> [TASK DESCRIPTION]:
What lines in the records below contain the string "slab"? Copy every one.

[Items listed in a dataset]
━━━━━━
| compound | space group | case | theory | remark | result |
|---|---|---|---|---|---|
| Zn0.636Cd0.364Se | P6_3mc, No. 186 | substitutionally disordered alloy | r2SCAN+rVV10 | - | mean nearest-neighbor Cd–Se bond distance 2.62 angstrom; mean nearest-neighbor Zn–Se bond distance 2.46 angstrom |
| B3 magnesium selenide | - | O-on-Se substitution | r2SCAN+rVV10 with HSE06 band edges | - | free-to-bound emission linewidth at 300 K (electron capture in charge state +1) 0.40 eV |
| SnP3 | R-3m | - | r²SCAN | - | DOS at the Fermi level (SOC included) 0.21 per eV per atom |
| MgTa2O6 | P42/mnm | Al on Mg's site | r2SCAN with HSE06 band edges | further charges may be stable | (+/0) defect level above the top of the valence band 3.82 eV; donor ionization energy (+/0) 0.58 eV |
| HfS2 (hafnium disulfide) | P6_3/mmc, No. 194 | Cl-on-S substitution, in the growth that favours it most | r2SCAN+rVV10 with HSE06 band edges | - | formation energy E_f of the defect with charge +1 for a Fermi level at the top of the valence band -1.29 eV; formation energy E_f of the defect with charge 0 for a Fermi level at the top of the valence band 0.56 eV |
| (001)-oriented Cu2MgSiSe4 surface | I-42m, No. 121 | terminated by half a layer of Cu, with 2 Se beneath | r²SCAN | - | outward shift δz of outer Cu atoms with respect to mid-slab -1.14 angstrom |
| C16H13ClO2S | P-1, No. 2 | missing H atom, site 2i at 0.31 0.93 0.08, in equilibrium with the phases into which the crystal would decompose | r2SCAN+rVV10 with HSE06 band edges | further charges may be stable | formation energy E_f of the defect with charge 0 for a Fermi level at the top of the valence band 1.27 eV |
| ordered Ga0.25Al0.75P | P-43m, No. 215 | missing Ga atom | r2SCAN with HSE06 band edges | further charges may be stable | unpaired electron count at charge +3 0.00; unpaired electron count at charge +1 0.00; unpaired electron count at charge -1 2; unpaired electron count at charge -2 1; unpaired electron count at charge -3 0.00 |
| ilmenite-type ZnTiO3 | R-3 | interstitial Ti | HSE | - | (4+/3+) defect level above the top of the valence band 2.74 eV; (4+/3+) defect level below the bottom of the conduction band 2.14 eV; (3+/2+) defect level above the top of the valence band 3.21 eV; (3+/2+) defect level below the bottom of the conduction band 1.67 eV |
| MgVO3 | Cmcm | (101) surface, ending in MgVO3 over MgVO3 | r2SCAN+U | - | E − E_VBM of occupied surface states 0.14 eV; bulk CBM minus lowest unoccupied surface-state energy 0.47 eV; average surface stress (fxx + fyy)/2 (positive in tension) 1.5 N/m |
| Ca2TiO4 | Pnma | Li on Ca's site, site 4a at 0 0 0 | r2SCAN with HSE06 band edges | further charges may be stable | free-to-bound emission linewidth at 300 K (electron capture in charge state 0) 0.64 eV |
| SrCa3Te4 | Cmmm | (010) surface, ending in Ca2Te2 over SrCaTe2, from the bulk band edges | HSE | - | ionization potential 5.05 eV |
| ZrSiSe | P4/nmm | dilute Ca solute | r²SCAN | it replaces Zr; with a chemical potential of -2.5 eV for the replaced atom | solution energy relative to the elemental solute -1.53 eV |
| β-ZnP2 | P21/c | O on P's site, site 4e at 0.08 0.74 0.89 | r2SCAN with HSE06 band edges | - | no-phonon line energy for hole trapping by the defect in charge state -1 1.00 eV; structural relaxation energy after a defect of charge -1 captures a hole 0.33 eV; ⟨ħω⟩ (h⁺ capture, initial q = -1) 23 meV; HR factor S, lower limit (h⁺ capture, charge state -1) 14.6; classical activation barrier to radiationless hole capture at a centre of charge -1 0.33 eV; peak photon energy emitted if hole capture by the -1 charge state is radiative 0.67 eV |
| stibiocolumbite (NbSbO4) | - | Ni-on-Nb substitution | r2SCAN with HSE06 band edges | further charges may be stable | zero-phonon line for electron capture in charge state -2 2.90 eV; relaxation energy E_rel (electron capture, initial charge -2) 0.51 eV; avg. phonon energy (e⁻ capture at q = -2) 66 meV; lower bound on the Huang–Rhys factor S for electron capture in charge state -2 7.7; classical barrier for nonradiative electron capture in the -2 charge state 2.81 eV; emission peak energy for radiative electron capture in charge state -2 2.39 eV |
| corundum alumina | - | diffusion of Al-site Ga via Al vacancies, q = -3 | r²SCAN | this method missed its lab check | migration energy barrier for 3D percolation 2.38 eV |
| CsErCdTe3 | Cmcm | Li on Cd's site, in the growth that favours it most | r2SCAN+rVV10 with HSE06 band edges | - | formation energy E_f of the defect with charge +1 for a Fermi level at the top of the valence band 1.17 eV; formation energy E_f of the defect with charge 0 for a Fermi level at the top of the valence band 0.69 eV; formation energy E_f of the defect with charge -1 for a Fermi level at the top of the valence band 0.73 eV |
| wadsleyite (Mg2SiO4) | Imma | Si vacancy | r2SCAN with HSE06 band edges | further charges may be stable | unpaired electron count at charge +2 0.00; unpaired electron count at charge +1 1; unpaired electron count at charge 0 0.00; unpaired electron count at charge -3 1; unpaired electron count at charge -4 0.00 |
| tetragonal tin monoxide | - | Ag_i diffusion, q = +1 | CCSD(T) embedded in RPA+ | this method missed its lab check | (0 0 1) in-plane migration barrier 0.46 eV |
| SrCuScS3 | Cmcm, No. 63 | antisite Sc on the Cu sublattice | r2SCAN with HSE06 band edges | further charges may be stable | unpaired electron count at charge +2 0.00; unpaired electron count at charge +1 1 |
| Na2Ca3B5O8(SO4)2(OH)2Cl | C2/c | F on O's site, site 8f at 0.15 0.14 0.27 | DD-RSH-CAM | - | (+/-) defect level above the top of the valence band 7.10 eV; (+/-) defect level below the bottom of the conduction band 2.95 eV |
| KAuSe | Cmcm | As on Se's site | HSE | - | acceptor ionization energy (0/-) 1.45 eV; (0/-) defect level below the bottom of the conduction band 1.29 eV |
| (010)-oriented Mn2FeAl surface | Pmmm, No. 47 | Mn-terminated, with Al beneath | r²SCAN | - | E_vac − EF 4.34 eV |
| ordered Sc0.125Ga0.875N | Cm, No. 8 | native N interstitial | r2SCAN with HSE06 band edges | - | zero-phonon line for electron capture in charge state +2 2.33 eV; relaxation energy E_rel (electron capture, initial charge +2) 0.68 eV; emission peak energy for radiative electron capture in charge state +2 1.65 eV; free-to-bound emission linewidth at 300 K (electron capture in charge state +2) 0.73 eV |
| tetradymite-type Bi2Te2Se | R-3m | Se vacancy | DD-RSH-CAM | further charges may be stable | (2+/+) defect level above the top of the valence band 0.58 eV; (2+/+) defect level below the bottom of the conduction band 0.00 eV; (+/0) defect level above the top of the valence band 0.58 eV; donor ionization energy (+/0) 0.00 eV |
| ordered ZnTe0.8S0.2 | Imm2, No. 44 | interstitial H | r2SCAN+rVV10 with HSE06 band edges | - | (+/-) defect level above the top of the valence band 0.95 eV; (+/-) defect level below the bottom of the conduction band 1.02 eV |
| ordered GaSb0.125As0.875 | F-43m, No. 216 | interstitial H | HSE | - | (+/-) defect level above the top of the valence band 0.77 eV; (+/-) defect level below the bottom of the conduction band 0.14 eV |
| Ca2SiS4 | Pnma | interstitial H, in the growth that favours it most | r2SCAN with HSE06 band edges | - | formation energy E_f of the defect with charge +1 for a Fermi level at the top of the valence band -0.34 eV; formation energy E_f of the defect with charge 0 for a Fermi level at the top of the valence band 2.76 eV; formation energy E_f of the defect with charge -1 for a Fermi level at the top of the valence band 4.29 eV |
| ZnO (zinc oxide) | - | La_i diffusion, q = +3 | HSE | In r2SCAN a form with the displaced host atom further from the guest, or the host further rearranged, lies up to 0.5 eV below the lowest compact form | migration energy (Em) for three-dimensional transport 1.27 eV |
| (201)-oriented GdTa3O9 surface | C2/m, No. 12 | Gd-terminated, with 2 O beneath | r²SCAN | - | outward shift δz of outer Gd atoms with respect to mid-slab -0.26 angstrom |
| ZrO2 (zirconia) | Pca2_1, No. 29 | interstitial H | r2SCAN with HSE06 band edges | - | (+/-) defect level above the top of the valence band 3.87 eV; (+/-) defect level below the bottom of the conduction band 1.62 eV |
| (10-14)-oriented KTlO2 surface | R-3m, No. 166 | O-terminated, with KTl beneath | r²SCAN | - | E − E_VBM of occupied surface states 0.18 eV; average surface stress (fxx + fyy)/2 (positive in tension) 1.9 N/m |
PBEsol run on NbSi3C2Ge2 (space group P3m1), at 15 GPa finished: N(E) within ~0.2 eV of EF = 0.249 states/eV per atom
PBE run on Fe3GaBi (space group R-3m), +1.6% biaxial strain in the (0001) plane, other dimensions held finished: N(E) within ~0.2 eV of EF = 0.633 states/eV per atom, near-EF spin polarization = -10.00 %, largest single-site spin moment (m_max) = 2.287 Bohr magnetons, E_strained − E_unstrained = 4.723 meV/atom, ⟨σ∥⟩ (tension positive) = 3.179 GPa
PBE+rVV10L run on SrCaTa2O6 (space group I-42m), +3% biaxial strain in the (110) plane finished: N(E) within ~0.2 eV of EF = 0.274 states/eV per atom
revTPSS run on TaNb3N4 (space group R-3m) finished: N(E) within ~0.2 eV of EF = 0.436 states/eV per atom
━━━━━━
> [RESULT]:
| (001)-oriented Cu2MgSiSe4 surface | I-42m, No. 121 | terminated by half a layer of Cu, with 2 Se beneath | r²SCAN | - | outward shift δz of outer Cu atoms with respect to mid-slab -1.14 angstrom |
| (201)-oriented GdTa3O9 surface | C2/m, No. 12 | Gd-terminated, with 2 O beneath | r²SCAN | - | outward shift δz of outer Gd atoms with respect to mid-slab -0.26 angstrom |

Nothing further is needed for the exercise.